Activity -
Write out again each line of the material below, unchanged, from the first one to the line that holds "[r²SCAN] Sc₂TiTaN₄ (P2/m, no.".

Material supplied -
[r2SCAN+rVV10] BaAcAlS₄ (P2₁/m, no. 11): formation energy = -2.16 eV atom⁻¹
[r²SCAN] HoFeSi (P4/nmm, no. 129): volume-specific absorption cross-section σ_abs/V of a small sphere in H₂O (400–700 nm) = 18 μm²/μm³, volume-specific absorption cross-section σ_abs/V of a small sphere in H₂O (700–1350 nm) = 6.4 μm²/μm³
[r²SCAN] Sc₂TiTaN₄ (P2/m, no. 10): main component Vzz of the EFG tensor at Ti = -1.01 ×10²¹ V/m², EFG asymmetry parameter η at the Ti site = 0.45, absolute value of eQV_zz/h at the titanium nucleus = 6.00 MHz, max. NQR freq. (Ti) = 1.26 MHz, main component Vzz of the EFG tensor at Ta = 3.82 ×10²¹ V/m², EFG asymmetry parameter η at the Ta site = 0.89
[r²SCAN] Mg₅Ag (Cm, no. 8): unscreened Drude ħω_p = 6.72 eV, lowest bare plasma energy over all polarisations = 6.33 eV, lowest plasmon energy = 10.59 eV, plasmonic quality factor −ε1/ε2 at 633 nm = 2.2, total solar absorptance of an opaque surface = 15 %, VLT (10 nm film) = 20 %
[r2SCAN+rVV10] K₂RaSnTe₄ (I4̄2m, no. 121): DOS-weighted average of E − E_VBM over occupied Te 5s states = -10.07 eV, Te 5p PDOS per atom integrated over occupied states = 4.9, DOS-weighted average of E − E_VBM over occupied Te 5p states = -1.38 eV
[r²SCAN] NiTeSe₃ (C2/m, no. 12): color coordinate L* = 78, colour parameter a* = 0.00, CIE 1976 b* coordinate = 2, CIE 1976 a,b chroma = 2
[r²SCAN] EuRuCdH₆ (F4̄3m, no. 216): VB1–VB2 splitting in the spin channel of the VBM = 0.00 eV, energy separation between the spin-up and spin-down valence-band maxima = 2.54 eV
[r²SCAN] Ni7PdPt3 (P1): μ0M = 0.61 T, spin polarisation at the Fermi level = -73 %
[r2SCAN+rVV10] GdTa₆Cl₁₈ (R3̄, no. 148): mean atoms-in-molecules (AIM) charge on Gd = 2.11 e, mean atoms-in-molecules (AIM) charge on Ta = 1.51 e, mean atoms-in-molecules (AIM) charge on Cl = -0.62 e
[r²SCAN] ScPt₇Si₂ (I4/mmm, no. 139): Sc 3d PDOS per atom integrated over occupied states = 1.8, occupied Sc 3d band center relative to the Fermi level = -3.10 eV, Pt 5d PDOS per atom integrated over occupied states = 9.0, occupied Pt 5d band center relative to the Fermi level = -3.71 eV, Si 3p PDOS per atom integrated over occupied states = 2.8, occupied Si 3p band center relative to the Fermi level = -5.40 eV
[HSE06] Na₅Zr₂F₁₃ (C2/m, no. 12): calculated minimum vertical gap between the valence and conduction bands = 8.61 eV, calculated energy gap including spin-orbit interaction = 8.58 eV
[r²SCAN] Ag2Zn5 (C2/m): ρ × λ (worst axis) = 13.8 ×10⁻¹⁶ Ω m²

Simulation summary

Rb₂TeI₂Cl₄ in I4/mmm, no. 139 was studied in r²SCAN+rVV10 with independent particles and HSE06's gap, at 589 nm, where its optical birefringence at λ = 589 nm (provided ħω is below the direct bandgap) equals 0.779 and its real part of the refractive index at 589 nm (provided the direct gap exceeds the photon energy) equals 2.47.
Rh₂LuB₂ in I4/mmm, no. 139 (wavelength: 633, thickness: 10) was studied in PBEsol, for the best-conducting or the mean polarisation (remark: above a zero of ε1 at 3.12 eV that is too damped to count), where its lowest plasmon excitation energy (polarization-averaged or polarized along the best-conducting direction) equals 17.40 eV.
Within r²SCAN+rVV10, Al₃Ni₂La in P6/mmm, no. 191 is found to have a theoretical density of 5.59 g cm⁻³, a formation energy with respect to competing phases of 61 meV per atom, an energy of cohesion of 4.80 eV per atom and a density of states at the Fermi level of 0.60 per eV per atom.
Within linear response in PBEsol, AlCaSiH in P4/nmm, no. 129 is found to have an electron-phonon coupling constant λ of 0.17.
NaBeBN2 in Ima2 was studied in r2SCAN, where its ε_∞ equals 3.74, its lowest Γ-point optical vibrational wavenumber equals 140 cm-1, its wavenumber of the highest vibrational mode at the Brillouin zone center with TO–LO splitting equals 1435 cm-1 and its average frequency of the IR-active modes equals 255 cm-1.
MoRe2Se4 in P-1 was studied in r²SCAN+rVV10, averaged at 300 K, where its average hole effective mass equals 1.25 m₀.
WHg₂Te₂O₈ in P-1, no. 2 was studied in HSE06, where its mean atomic volume equals 20.5 Å³/atom.
Ga₃MgLiAs₄ in P-43m, no. 215 was studied in HSE06+D3, where its calculated E_g equals 1.33 eV.
Within r²SCAN+rVV10, Sr2Sb in I4/mmm is found to have a theoretical density of 4.43 g cm⁻³, a formation energy with respect to competing phases of 30 meV per atom, an energy of cohesion of 3.29 eV per atom and a density of states at the Fermi level of 0.27 per eV per atom.
Within LDA, pyrite-type silicon diphosphide is found to have an attenuation length at a wavelength of 30.4 nm from time-dependent DFT of 262.5 nm, an attenuation length at a wavelength of 58.4 nm from time-dependent DFT of 28.4 nm, a 30.4 nm reflectivity calculated with time-dependent DFT of 0.37 %, a 58.4 nm reflectivity calculated with time-dependent DFT of 21.2 % and an absorption length ratio L_abs(30.4 nm)/L_abs(58.4 nm) of 9.2.
tritin octafluoride (Sn₃F₈) in P2₁/c, no. 14 was studied in r²SCAN+rVV10, where its net magnetization equals 0.00 μ_B/atom.
Within r²SCAN+rVV10, NaB₂N₂ in Pmc2₁, no. 26 is found to have a width of the transparency window above the lowest plasmon of 2.82 eV, a bandwidth of hyperbolic dispersion of 1.88 eV, a C* of 50, a CIELAB L* of 81, a CIE a* of -6 and a b* of 50.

measurements) has a lowest eigenvalue of the elastic dipole tensor (positive for lattice expansion) of -7.5 eV, an intermediate principal elastic dipole component (sign convention: positive = expansive) of -4.5 eV and a largest principal value of the elastic dipole tensor (positive for lattice expansion) of -1.8 eV. HSE06 gives an As-on-Ga antisite (AsGa) in CuAu-I ordered In0.5Ga0.5As (alloy with ordered site occupancies, energetically preferred defect structure taken separately for each charge) (remark: not checked against measurements) a P_min (q = 0), lowest principal value of the elastic dipole tensor P_ij (P > 0 for expansion) of 3.7 eV, a second-largest principal component of the elastic dipole tensor for charge state 0 (positive if the defect expands the lattice) of 5.1 eV and a highest principal component of the elastic dipole tensor, P_max (charge state 0, positive for expansion of the host) of 5.1 eV. r2SCAN predicts that substitutional F (FC) in diamond (C) (most stable configuration of each charge state) has a P_min (q = 0), lowest principal value of the elastic dipole tensor P_ij (P > 0 for expansion) of 17.0 eV, a second-largest principal component of the elastic dipole tensor for charge state 0 (positive if the defect expands the lattice) of 17.0 eV and a highest principal component of the elastic dipole tensor, P_max (charge state 0, positive for expansion of the host) of 25.4 eV. HSE06 predicts that interstitial H next to interstitial H in MgO (Fm-3m) (in its lowest form at each charge) (remark: not checked against measurements) has a P_min (q = 0), lowest principal value of the elastic dipole tensor P_ij (P > 0 for expansion) of 11.4 eV, a second-largest principal component of the elastic dipole tensor for charge state 0 (positive if the defect expands the lattice) of 11.4 eV and a highest principal component of the elastic dipole tensor, P_max (charge state 0, positive for expansion of the host) of 18.9 eV. HSE06 gives a vacancy–C defect pair (VAs–CAs) in ZB GaAs (most stable configuration of each charge state) a lowest of the three principal elastic dipole components, charge +2, Fermi level pinned to the VBM (positive = lattice dilation) of -4.1 eV, a second-largest principal value of the elastic dipole tensor P_ij at q = +2 with the Fermi level at the valence band edge (positive sign for expansion) of -3.4 eV and a highest principal component of the elastic dipole tensor, P_max (charge state +2, Fermi level at the valence band maximum, positive for expansion of the host) of 0.4 eV. DD-r²SCAN gives a Zn dopant on a Cu site (ZnCu) in Cu2O (Pn-3m, #224) (most stable configuration of each charge state) (remark: not checked against measurements) a lowest of the three principal elastic dipole components, charge +1, Fermi level pinned to the VBM (positive = lattice dilation) of 1.6 eV, a second-largest principal value of the elastic dipole tensor P_ij at q = +1 with the Fermi level at the valence band edge (positive sign for expansion) of 1.6 eV and a highest principal component of the elastic dipole tensor, P_max (charge state +1, Fermi level at the valence band maximum, positive for expansion of the host) of 3.1 eV. RPBE predicts that O on C's site next to a vacancy of C in rock-salt TiC (Fm-3m) (in the lowest form on its migration path) (remark: a rival form or path lies close; not checked against measurements) has a lowest eigenvalue of the elastic dipole tensor (positive for lattice expansion) of 0.3 eV, an intermediate principal elastic dipole component (sign convention: positive = expansive) of 0.7 eV and a largest principal value of the elastic dipole tensor (positive for lattice expansion) of 1.5 eV. DD-r²SCAN predicts that a silicon–oxygen divacancy (VSi–VO) in hafnon (HfSiO4) (most stable configuration of each charge state) (remark: the supercell may bias an open shell's anisotropy; not checked against measurements) has a lowest of the three principal elastic dipole components, charge -3, Fermi level pinned to the VBM (positive = lattice dilation) of 9.3 eV, a second-largest principal value of the elastic dipole tensor P_ij at q = -3 with the Fermi level at the valence band edge (positive sign for expansion) of 10.3 eV and a highest principal component of the elastic dipole tensor, P_max (charge state -3, Fermi level at the valence band maximum, positive for expansion of the host) of 19.5 eV.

Solution for this task -
[r2SCAN+rVV10] BaAcAlS₄ (P2₁/m, no. 11): formation energy = -2.16 eV atom⁻¹
[r²SCAN] HoFeSi (P4/nmm, no. 129): volume-specific absorption cross-section σ_abs/V of a small sphere in H₂O (400–700 nm) = 18 μm²/μm³, volume-specific absorption cross-section σ_abs/V of a small sphere in H₂O (700–1350 nm) = 6.4 μm²/μm³
[r²SCAN] Sc₂TiTaN₄ (P2/m, no. 10): main component Vzz of the EFG tensor at Ti = -1.01 ×10²¹ V/m², EFG asymmetry parameter η at the Ti site = 0.45, absolute value of eQV_zz/h at the titanium nucleus = 6.00 MHz, max. NQR freq. (Ti) = 1.26 MHz, main component Vzz of the EFG tensor at Ta = 3.82 ×10²¹ V/m², EFG asymmetry parameter η at the Ta site = 0.89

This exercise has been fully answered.